What you are asked to do: Copy word for word, please, the lines of the entries below running from the one containing "Calculations on the SnMgN₂" to the one containing "Calculations on the KAgI₂", both ends included.

Given entries:
Ti7Bi16SbO48 in C2/m
functional: ML-r2SCAN+U
modulus of elasticity in tension: 162 GPa

PbUV2O9 in P21/c
functional: ML-r²SCAN
vibrational free energy at 200 K: 51.3 meV atom⁻¹

C2H8Br3AgNO in P-1
functional: ML-r2SCAN+rVV10 shifted to the HSE06 gap
birefringence at a wavelength of 589 nm: 0.208

Tl3Ge3S2 in P21
functional: ML-r2SCAN+rVV10
valence band DOS mass: 1.39 m_0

Estimates from a network trained on simulations for materials that may not exist:

| Crystal | Symmetry | Method | Result |
|---|---|---|---|
| AgInGeSe4 | I-4 | ML-r²SCAN+rVV10 shifted to the HSE06 gap | direct absorption coefficient at 589 nm 1.5 per μm |
| Co5 In1 Y12 | Immm, #71 | ML-r2SCAN | V/N 24.9 Å^3/atom |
# Neural-network predictions for possibly hypothetical materials (not simulated directly)

Crystal, Method, Remark, W_sep [J m-2]
Fm-3m Na2O(110) on top of Fm-3m Ir(100), ML-r²SCAN+rVV10, this method failed a lab check, 2.01
I4/mmm Hf3Te2(001) on F-43m ZnS(100), ML-r²SCAN+rVV10, this method failed a lab check, 0.36
Imm2 Cu2SnTe3(010) on P-3m1 NiTe2(0001), ML-r²SCAN+rVV10, this method failed a lab check, 0.40
I-42d CuGaTe2(110) on top of Pm-3m Ni3Si(100), ML-r²SCAN+rVV10, this method failed a lab check, 2.52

Machine-learning estimates for possibly hypothetical materials (not first-principles results)

formula  functional  remark  separation work [J m-2]
I41/amd HfSiO4(110) on P4/nmm SrHBr(001)  ML-r2SCAN+rVV10  this method failed a lab check  0.23
hexagonal NbAu2 (11-20) on a tetragonal Cs2HgO2 (001) substrate  ML-r2SCAN+rVV10  this method failed a lab check  0.58
Pnma NiGe(011) on Ia-3 Lu2O3(110)  ML-r2SCAN+rVV10  this method failed a lab check  1.38
P63/mmc Zn(0001) on C2221 BaNb2O6(001)  ML-r2SCAN+rVV10  this method failed a lab check  0.54
Pm-3m YPt3(110) on I-42d ZnGeP2(110)  ML-r2SCAN+rVV10  this method failed a lab check  3.09
rhombohedral KLaO2 (10-14) on a trigonal CaCd2P2 (0001) substrate  ML-r2SCAN+rVV10  this method failed a lab check  0.79
I-43m Pd16S7(110) on P42/nmc ZrO2(001)  ML-r2SCAN+rVV10  this method failed a lab check  1.09
hexagonal aluminum nitride (10-10) on a tetragonal tantalum dioxide (100) substrate  ML-r2SCAN+rVV10  this method failed a lab check  2.08
Pm-3m RuAl(110) on F-43m SiGe(110)  ML-r2SCAN+rVV10  this method failed a lab check  3.66
cubic LiZn (110) on a cubic sodium chloride (110) substrate, lattice match 2  ML-r2SCAN+rVV10  this method failed a lab check  0.52
Fd-3m ZrMo2(110) on Pnnm InS(010)  ML-r2SCAN+rVV10  this method failed a lab check  3.32
cubic zirconium nitride (100) on a tetragonal copper dialuminide (101) substrate  ML-r2SCAN+rVV10  this method failed a lab check  1.85
hexagonal ZrNi3 (0001) on a rhombohedral thallium bismuth sulfide (0001) substrate  ML-r2SCAN+rVV10  this method failed a lab check  1.31
hexagonal rhenium (10-10) on a monoclinic scandium tantalate (010) substrate  ML-r2SCAN+rVV10  this method failed a lab check  1.62
trigonal zirconium diselenide (0001) on an orthorhombic indium vanadate (011) substrate  ML-r2SCAN+rVV10  this method failed a lab check  0.29
P63/mmc Nb2GaC(0001) on Fd-3m Ge(100), fit 3  ML-r2SCAN+rVV10  this method failed a lab check  3.42
Pnma Ru4Si3(001) on Cmc21 Si2N2O(010), fit 3  ML-r2SCAN+rVV10  this method failed a lab check  2.32
tetragonal zirconium trialuminide (001) on an orthorhombic titanium monosilicide (210) substrate  ML-r2SCAN+rVV10  this method failed a lab check  2.66
Pm-3m MgAg(100) on Imm2 Cu2SnTe3(010)  ML-r2SCAN+rVV10  this method failed a lab check  1.20
hexagonal NbAu2 (10-10) on a cubic scandium oxide (100) substrate  ML-r2SCAN+rVV10  this method failed a lab check  2.30
cubic hafnium carbide (100) on a tetragonal BaAu2O4 (112) substrate  ML-r2SCAN+rVV10  this method failed a lab check  2.89
tetragonal molybdenum dioxide (100) on a tetragonal zinc gallium selenide (100) substrate  ML-r2SCAN+rVV10  this method failed a lab check  0.40
hexagonal copper scandium oxide (11-20) on an orthorhombic cesium lead bromide (010) substrate  ML-r2SCAN+rVV10  this method failed a lab check  0.87
cubic strontium titanate (110) on a cubic NbRuSb (110) substrate  ML-r2SCAN+rVV10  this method failed a lab check  1.84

Q: What does ML-r2SCAN give for a neutral N vacancy in ThNAt (P4/nmm, No. 129) (N-rich conditions)?
A: The formation energy E_f is 4.5 eV.

Task: estimate the ML-r2SCAN result for a neutral O vacancy in trirutile NiTa₂O₆ (O-rich conditions).
Answer: formation energy E_f 6.1 eV

Q: What does ML-r2SCAN give for a neutral O vacancy in Fe7SbO16 (Immm) (O-rich)?
A: The formation energy E_f is 0.8 eV.

Task: estimate the ML-r2SCAN result for a neutral Te vacancy in Ca₅Pd₂Te (I4/mcm, No. 140) (Te-rich conditions).
Answer: formation energy E_f 3.9 eV

Q: What does ML-r2SCAN+rVV10 give for a neutral Se vacancy in Bi₄BaSe₇ (P3̄m1, No. 164) (Se-rich conditions)?
A: The formation energy E_f is 1.9 eV.

Q: What does ML-r2SCAN+U give for a neutral O vacancy in Ba₂EuNpO₆ (P1̄, No. 2) (O-rich conditions)?
A: The formation energy E_f is 4.4 eV.

Q: What does ML-r2SCAN give for a neutral O vacancy in Rb₅OIBr₂ (Immm, No. 71) (O-rich conditions)?
A: The formation energy E_f is 3.5 eV.

Q: What does ML-r2SCAN+rVV10 give for a neutral O vacancy in CdC6H6O6N2·5H2O (C2/c) (O-rich)?
A: The formation energy E_f is 3.1 eV.

Q: What does ML-r2SCAN give for a neutral Se vacancy in Hf₂Se₅ (P2₁/m, No. 11) (Se-rich conditions)?
A: The formation energy E_f is 0.7 eV.

Task: estimate the ML-r2SCAN result for a neutral Ca vacancy in Ca₂Pd₁₀H (Cmm2, No. 35) (Ca-rich conditions).
Answer: formation energy E_f 4.5 eV

Q: What does ML-r2SCAN give for a neutral Sc vacancy in Y3Sc2B3O12 (Ia-3d) (Sc-rich)?
A: The formation energy E_f is 15.0 eV.

Task: estimate the ML-r2SCAN+rVV10 result for a neutral Te vacancy in NaBiTeSe (P2₁/m, No. 11) (Te-rich conditions).
Answer: formation energy E_f 2.0 eV

Task: estimate the ML-r2SCAN result for a neutral C vacancy in ScTiC₂ (P6₃/mmc, No. 194) (C-rich conditions).
Answer: formation energy E_f 0.1 eV

Q: What does ML-r2SCANh give for a neutral O vacancy in CaTiO₃ (Cmcm, No. 63) (O-rich conditions)?
A: The formation energy E_f is 5.4 eV.

Task: estimate the ML-r2SCAN result for a neutral Os vacancy in Ba4RuOs (Immm) (Os-rich).
Answer: formation energy E_f 0.4 eV

Q: What does ML-r2SCAN+rVV10 give for a neutral Te vacancy in SnTe₂ (I4̄2d, No. 122) (Te-rich conditions)?
A: The formation energy E_f is 0.9 eV.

orthorhombic BaPtAl intermetallic in Pnma, no. 62, (001) facet
functional: ML-DFT-r2SCAN
adsorption energy of OOH by r2SCAN: 1.49 eV

tetragonal LaScGa intermetallic in P4/nmm, no. 129, (001) facet
functional: ML-RPBE
adsorption energy of N by RPBE: -1.49 eV

orthorhombic Ca₂N₃Sb in Cmc2₁, no. 36, (100) facet
functional: an ML model of the study of adsorption in HSE06+D4 (starting from r2SCAN+rVV10's structures)
adsorption energy of S by HSE06+D4: -0.75 eV

tetragonal hafnium tin oxide HfSnO in P4/nmm, no. 129, (100) facet
functional: ML-RPBE
adsorption energy of H by RPBE: -0.31 eV

V5Pd51In8 in I4mm, (110) surface
functional: ML-RPBE
adsorption energy of H by RPBE: -0.40 eV

hexagonal As₂FeLa₅MnTe₄ in P6̄2m, no. 189, (213̄0) facet
functional: ML-RPBE
adsorption energy of N by RPBE: -0.76 eV

K2W6P3S6 in P-62m, (0001) surface
functional: ML-DFT-r2SCAN
adsorption energy of H by r2SCAN: 0.63 eV

hexagonal calcium platinum silicide Ca₁₀Pt₇Si₃ in P6₃/mcm, no. 193, (101̄2) facet
functional: ML-DFT-r2SCAN
adsorption energy of F by r2SCAN: -3.00 eV

tetragonal Ta₂Nb₃ intermetallic in I4/mmm, no. 139, (001) facet
functional: ML-DFT-r2SCAN
adsorption energy of H by r2SCAN: -0.93 eV

tetragonal CCeNTh in P4/mmm, no. 123, (110) facet
functional: ML-DFT-r2SCAN
adsorption energy of F by r2SCAN: -2.41 eV

monoclinic Ag₂Au₃ intermetallic in C2/m, no. 12, (201̄) facet
functional: ML-RPBE
adsorption energy of CO by RPBE: -0.10 eV

orthorhombic Ca₃Au₈ intermetallic in Immm, no. 71, (114) facet
functional: ML-DFT-r2SCAN
adsorption energy of O by r2SCAN: 0.23 eV

tetragonal Ti₂Ni₃Ir₃ intermetallic in P4mm, no. 99, (001) facet
functional: an ML model of the study of adsorption in HSE06 (starting from r2SCAN's structures)
adsorption energy of H by HSE06: -0.86 eV

Rb3Mn5MoO12 in R-3m, (0001) surface
functional: ML-RPBE
adsorption energy of CO by RPBE: -0.27 eV

Hf4ZrMo3C6N2 in R-3m, (10-14) surface
functional: an ML model of the study of adsorption in HSE06 (starting from r2SCAN's structures)
adsorption energy of S by HSE06: -2.16 eV

monoclinic indium aluminum telluride InAlTe₃ in Cc, no. 9, (010) facet
functional: an ML model of the study of adsorption in HSE06 (starting from r2SCAN's structures)
adsorption energy of CO by HSE06: -0.35 eV

monoclinic Ca₂Bi intermetallic in C2/m, no. 12, (010) facet
functional: ML-BEEF-vdW, on RPBE's structures
adsorption energy of Cl by BEEF-vdW: -3.11 eV

orthorhombic Pt₃Pd₅ intermetallic in Cmmm, no. 65, (201) facet
functional: ML-RPBE
adsorption energy of H by RPBE: -0.46 eV

monoclinic platinum selenide Pt₅Se₂ in C2/c, no. 15, (010) facet
functional: ML-RPBE
adsorption energy of H by RPBE: -0.23 eV

monoclinic cesium gadolinium manganese sulfide CsGdMnS₃ in C2, no. 5, (201) facet
functional: ML-RPBE
adsorption energy of Cl by RPBE: -0.78 eV

Mg2Sn3Se8 in P4/mnc, (100) surface
functional: ML-RPBE
adsorption energy of H by RPBE: 0.31 eV

trigonal B₈CdHgPbZr₅ in P3m1, no. 156, (011̄2) facet
functional: an ML model of the study of adsorption in HSE06 (starting from r2SCAN's structures)
adsorption energy of H by HSE06: -0.92 eV

monoclinic strontium nitride Sr₆N₅ in C2/m, no. 12, (010) facet
functional: an ML model of the study of adsorption in HSE06+D4 (starting from r2SCAN's structures)
adsorption energy of Cl by HSE06+D4: -2.96 eV

FeNiPtCu in Pmmm, (001) surface
functional: an ML model of the study of adsorption in HSE06+D4 (starting from r2SCAN's structures)
adsorption energy of H by HSE06+D4: -0.65 eV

{"formula": "SrCoP2O7", "sg": "P-1", "xc": "ML-r2SCAN+U", "hole mass [m_e]": 18.6}
{"formula": "BaMg2MnF8 (barium magnesium manganese fluoride)", "sg": "C2/m", "xc": "ML-r2SCAN+U", "hole mass [m_e]": 18.7}
{"formula": "NbCl3 (niobium chloride)", "sg": "Amm2", "xc": "ML-r2SCAN+rVV10", "hole mass [m_e]": 2.05}
{"formula": "Co2GdSbO6", "sg": "C2/c", "xc": "ML-r2SCAN+U", "hole mass [m_e]": 5.7}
Cu2GdClF8 in Amm2 by ML-r²SCAN (remark: without LO-TO splitting) -> highest zone-center phonon frequency 589 cm-1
# Values estimated by a neural network for materials that may not exist (not first-principles results)

With ML-r2SCAN+rVV10, we obtain for the CoBe₃Se₄ (100) surface (space group P4̄3m) an E_vac − E_VBM of 5.72 eV.

Calculations on the (001) surface of Bi2O2BrCl (space group P4mm) with ML-r²SCAN yield an E_vac − E_VBM of 7.46 eV.

With ML-r2SCAN+rVV10, we obtain for the ZnAgTlGeS₄ (100) surface (space group I4̄) an E_vac − E_VBM of 6.01 eV.

With ML-r²SCAN, we obtain for the Cd₂As₂Te (001) surface (space group P222₁) an E_vac − E_VBM of 5.05 eV.

With ML-r2SCAN+rVV10, we obtain for the AuSn₂Tl₂Rb₃ (010) surface (space group C222) an E_vac − E_VBM of 2.33 eV.

With ML-r²SCAN, we obtain for the WPbO₄ (123) surface (space group I4₁/a) an E_vac − E_VBM of 7.11 eV.

Calculations on the Ta₆ZrGeO₁₉ (210) surface (space group Pnma) with ML-r²SCAN yield an E_vac − E_VBM of 7.18 eV.

Calculations on the (110) surface of Bi2Mg9Te6 (space group C2) with ML-r²SCAN yield an E_vac − E_VBM of 5.21 eV.

Calculations on the SnMgN₂ (010) surface (space group Pmc2₁) with ML-r2SCAN+rVV10 yield an E_vac − E_VBM of 5.33 eV.

Calculations on the Bi₂Se₂S (101̄4) surface (space group R3̄m) with ML-r²SCAN yield an E_vac − E_VBM of 5.21 eV.

With ML-r²SCAN, we obtain for the (110) surface of CdIn2S4 (space group Imma) an E_vac − E_VBM of 6.10 eV.

With ML-r2SCAN+rVV10, we obtain for the NaGeTe₂ (100) surface (space group P1̄) an E_vac − E_VBM of 4.19 eV.

Calculations on the Sn₇TiO₁₆ (101̄4) surface (space group R3̄) with ML-r²SCAN yield an E_vac − E_VBM of 7.50 eV.

Calculations on the KAgI₂ (211) surface (space group I4/mcm) with ML-r²SCAN yield an E_vac − E_VBM of 5.50 eV.

Calculations on the (2-1-13) surface of Ga2O3 (space group R-3) with ML-r²SCAN yield an E_vac − E_VBM of 7.13 eV.

Calculations on the Ga₂CsO₄ (100) surface (space group I4̄) with ML-r2SCAN+U yield an E_vac − E_VBM of 5.79 eV.

With ML-r2SCAN+rVV10, we obtain for the VCr₄CuS₈ (110) surface (space group F4̄3m) an E_vac − E_VBM of 5.49 eV.

Calculations on the (10-10) surface of Nd3AuSnS7 (space group P63) with ML-r²SCAN (remark: 4f levels left out) yield an E_vac − E_VBM of 5.84 eV.

With ML-r2SCAN+rVV10, we obtain for the (100) surface of MoSI (space group Pnma) an E_vac − E_VBM of 5.22 eV.

Calculations on the SrSiO₃ (010) surface (space group Cmme) with ML-r²SCAN yield an E_vac − E_VBM of 4.91 eV.

Calculations on the Mg₂AgBO₄ (102) surface (space group I4̄2m) with ML-r²SCAN yield an E_vac − E_VBM of 4.96 eV.

Calculations on the PtSrSe (100) surface (space group P2₁3) with ML-r²SCAN yield an E_vac − E_VBM of 3.70 eV.

With ML-r2SCAN+U, we obtain for the V₃NbO₈ (201) surface (space group P2/m) an E_vac − E_VBM of 5.63 eV.

Calculations on the ordered Sr₂.₆₂₅Ca₀.₃₇₅Sb₁.₇₅P₀.₂₅ (211) surface (space group P4/mbm) with ML-r2SCAN+rVV10 yield an E_vac − E_VBM of 3.00 eV.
Compound, Space group, Case, Theory, Remark, Result
calcium hafnium sulfide (Ca₂HfS₄), "Cmmm, No. 65", -, ML-r²SCAN, -, vibrational free energy (200 K) 19.6 meV/atom
Bi₃Cl₄GdO₄, "P4mm, No. 99", -, ML-r²SCAN+U shifted to the HSE06 gap, -, birefringence at 589 nm 0.108
Ba6Pd2S, P21/c, -, ML-r²SCAN, -, lowest plasma frequency 1.09 eV
cesium tantalum mercury antimonide (Cs₂Ta₃Hg₃Sb₇), "Fmmm, No. 69", -, ML-r²SCAN, -, elastic constant (C44) 11.5 GPa
Mg₅OS₄, "I-4m2, No. 119", N substitutional on O, ML-r²SCAN with HSE06 band edges, further charges may be stable, transition level below conduction band (0/-1) 2.57 eV
Cd2HgZn2Se5, I-4m2, -, ML-r²SCAN+rVV10 and r²SCAN, -, largest thickness coupling k2 0.73 %
strontium iron oxide (SrFeO₄), "I4₁/a, No. 88", -, ML-PBEsol+U, -, total infrared intensity 3339 km/mol
AgMnF4, P21/c, -, ML-r²SCAN, -, predicted gap slope with log volume 2.91 eV
zirconium technetium carbide (Zr₄TcC₄), "I4/m, No. 87", -, ML-r²SCAN, -, interband ε2 (2 eV) 17.6
Sc₂Cu₂Pt₃ intermetallic, "Cmcm, No. 63", -, ML-r²SCAN, -, mean interband ε2 from 800 to 2500 nm 38.7
La₄U₁₂Cr₅Fe₁₅ intermetallic, "P6₃/mmc, No. 194", -, ML-r²SCAN, -, largest atomic moment 2.69 μB
La₂Ni₂Ag₃ intermetallic, "C2/m, No. 12", -, ML-r²SCAN, -, sunlight absorbed by an opaque piece 42.3 %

Predictions of a model fitted to DFT

ML-r2SCAN + SOC run on GaSi3C3N [C2221] finished: bandgap (r2SCAN, SOC included) = 2.2 eV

ML-DFT-r2SCAN predicts that Hf4Ir3Pd [Pm] has a luminous transmittance of a 10 nm thick film of 25.9 %. ML-DFT-r2SCAN predicts that FeLa2NiSi2 [P3m1] has a luminous transmittance of a 10 nm thick film of 30.9 %. ML-r2SCAN+rVV10 gives NbTe5Ti6 [C2/m] a luminous transmittance of a 10 nm thick film of 31.0 %. ML-DFT-r2SCAN gives Y3Mg3RhZn2 [P-62m] a luminous transmittance of a 10 nm thick film of 33.8 %. ML-DFT-r2SCAN predicts that AgCd3HfNi2Zr2 [C2] has a luminous transmittance of a 10 nm thick film of 21.0 %. ML-DFT-r2SCAN predicts that GaGe14As [F-43m] has a luminous transmittance of a 10 nm thick film of 30.3 %. ML-DFT-r2SCAN predicts that AuGe15Ta48 [P1] has a luminous transmittance of a 10 nm thick film of 19.3 %. ML-r2SCAN+rVV10 gives AsGaY2 [Cmcm] a luminous transmittance of a 10 nm thick film of 33.8 %. ML-DFT-r2SCAN predicts that Ca2CuNa3Te4Zr2 [P6_3/mmc] has a luminous transmittance of a 10 nm thick film of 58.3 %. ML-DFT-r2SCAN gives AlPd9Zn2 [P4/mmm] a luminous transmittance of a 10 nm thick film of 19.5 %. ML-DFT-r2SCAN predicts that Sr2Ni4GaSi3 [P-4m2] has a luminous transmittance of a 10 nm thick film of 37.9 %. ML-DFT-r2SCAN predicts that Ag5Hf4Ir [C2/m] has a luminous transmittance of a 10 nm thick film of 25.5 %.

## amorphous Si63Al24Ba13 oxynitride with 29% N
ML-r2SCAN results
remark: a learned potential made the glass
ε(0): 7.8

## melt-quenched amorphous Ba0.65N0.35 (1.892 g/cm3)
ML-r2SCAN results
remark: a learned potential made the glass
ε(0): 17.5

## amorphous P51Si49 oxynitride with 44% N
ML-r2SCAN results
remark: a learned potential made the glass
ε(0): 5.91

## melt-quenched amorphous Ta0.5Zr0.3Ti0.2O2.25
ML-r2SCAN results
remark: a learned potential made the glass
ε(0): 21.6

## amorphous Al81Mo19 oxide
ML-r2SCAN results
remark: a learned potential made the glass
ε(0): 10.1

## melt-quenched amorphous S-B (30 at.% B, balance S)
ML-r2SCAN results
remark: a learned potential made the glass
ε(0): 5.08

## amorphous Si75Al25 oxynitride with 65% N
ML-r2SCAN results
remark: a learned potential made the glass
ε(0): 7.9

## amorphous Ge25Te33S42
ML-r2SCAN results
remark: a learned potential made the glass
ε(0): 11.8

Machine-learning estimates for materials that may not exist (not calculations)

I-4 Ni3P(110) on Fm-3m ZrO2(111) | ML-r²SCAN+rVV10 with HSE06 band edges (remark: this method failed a lab check) | electron barrier 1.51 eV
NbAs(001) [I41md]/PbTiO3(100) [P4mm] interface | ML-r²SCAN+rVV10 with HSE06 band edges (remark: this method failed a lab check) | electron barrier 0.31 eV
NiSi2(110) [Fm-3m]/PbZrO3(001) [Pbam] interface | ML-r²SCAN+rVV10 with HSE06 band edges (remark: this method failed a lab check) | electron barrier 0.87 eV
Mo(100) [Im-3m]/CdGeAs2(101) [I-42d] interface | ML-r²SCAN+rVV10 with HSE06 band edges (remark: this method failed a lab check) | electron barrier 0.23 eV
CoGa3(001) [P42/mnm]/CaCO3(10-11) [R-3c] interface | ML-r²SCAN+rVV10 with HSE06 band edges (remark: this method failed a lab check) | electron barrier 3.15 eV
La(0001) [P63/mmc]/CsBr(110) [Pm-3m] interface | ML-r²SCAN+rVV10 with HSE06 band edges (remark: this method failed a lab check) | electron barrier 1.11 eV
ZrB12(110) [Fm-3m]/SrCuAs(0001) [P63/mmc] interface | ML-r²SCAN+rVV10 with HSE06 band edges (remark: this method failed a lab check) | electron barrier 0.80 eV
Ta2B(001) [I4/mcm]/MgMoN2(10-12) [P63/mmc] interface | ML-r²SCAN+rVV10 with HSE06 band edges (remark: this method failed a lab check) | electron barrier 1.05 eV
BaNbO3(100) [Pm-3m]/Ca3PN(100) [Pm-3m] interface | ML-r²SCAN+rVV10 with HSE06 band edges (remark: this method failed a lab check) | electron barrier 0.73 eV
Pt2Si(100) [I4/mmm]/CaO(100) [Fm-3m] interface | ML-r²SCAN+rVV10 with HSE06 band edges (remark: this method failed a lab check) | electron barrier 2.81 eV
P63/mmc Tm(0001) on Cmc21 Bi2SiO5(100) | ML-r²SCAN+rVV10 with HSE06 band edges (remark: this method failed a lab check; 4f levels left out) | electron barrier 1.09 eV
PtGe(101) [Pnma]/CdCN2(01-12) [R-3m] interface | ML-r²SCAN+rVV10 with HSE06 band edges (remark: this method failed a lab check) | electron barrier 2.23 eV
CuTe(001) [Pmmn]/GaF3(01-12) [R-3c] interface | ML-r²SCAN+rVV10 with HSE06 band edges (remark: this method failed a lab check) | electron barrier 0.34 eV
Ti5Se4(110) [I4/m]/Ca2Sn(001) [Pnma] interface | ML-r²SCAN+rVV10 with HSE06 band edges (remark: this method failed a lab check) | electron barrier 0.66 eV
K(110) [Im-3m]/Y3GaO6(110) [Cmc21] interface | ML-r²SCAN+rVV10 with HSE06 band edges (remark: this method failed a lab check) | electron barrier 1.07 eV
YIr2(111) [Fd-3m]/MgF2(100) [P42/mnm] interface | ML-r²SCAN+rVV10 with HSE06 band edges (remark: this method failed a lab check) | electron barrier 2.17 eV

Answer for this exercise:
Calculations on the SnMgN₂ (010) surface (space group Pmc2₁) with ML-r2SCAN+rVV10 yield an E_vac − E_VBM of 5.33 eV.

Calculations on the Bi₂Se₂S (101̄4) surface (space group R3̄m) with ML-r²SCAN yield an E_vac − E_VBM of 5.21 eV.

With ML-r²SCAN, we obtain for the (110) surface of CdIn2S4 (space group Imma) an E_vac − E_VBM of 6.10 eV.

With ML-r2SCAN+rVV10, we obtain for the NaGeTe₂ (100) surface (space group P1̄) an E_vac − E_VBM of 4.19 eV.

Calculations on the Sn₇TiO₁₆ (101̄4) surface (space group R3̄) with ML-r²SCAN yield an E_vac − E_VBM of 7.50 eV.

Calculations on the KAgI₂ (211) surface (space group I4/mcm) with ML-r²SCAN yield an E_vac − E_VBM of 5.50 eV.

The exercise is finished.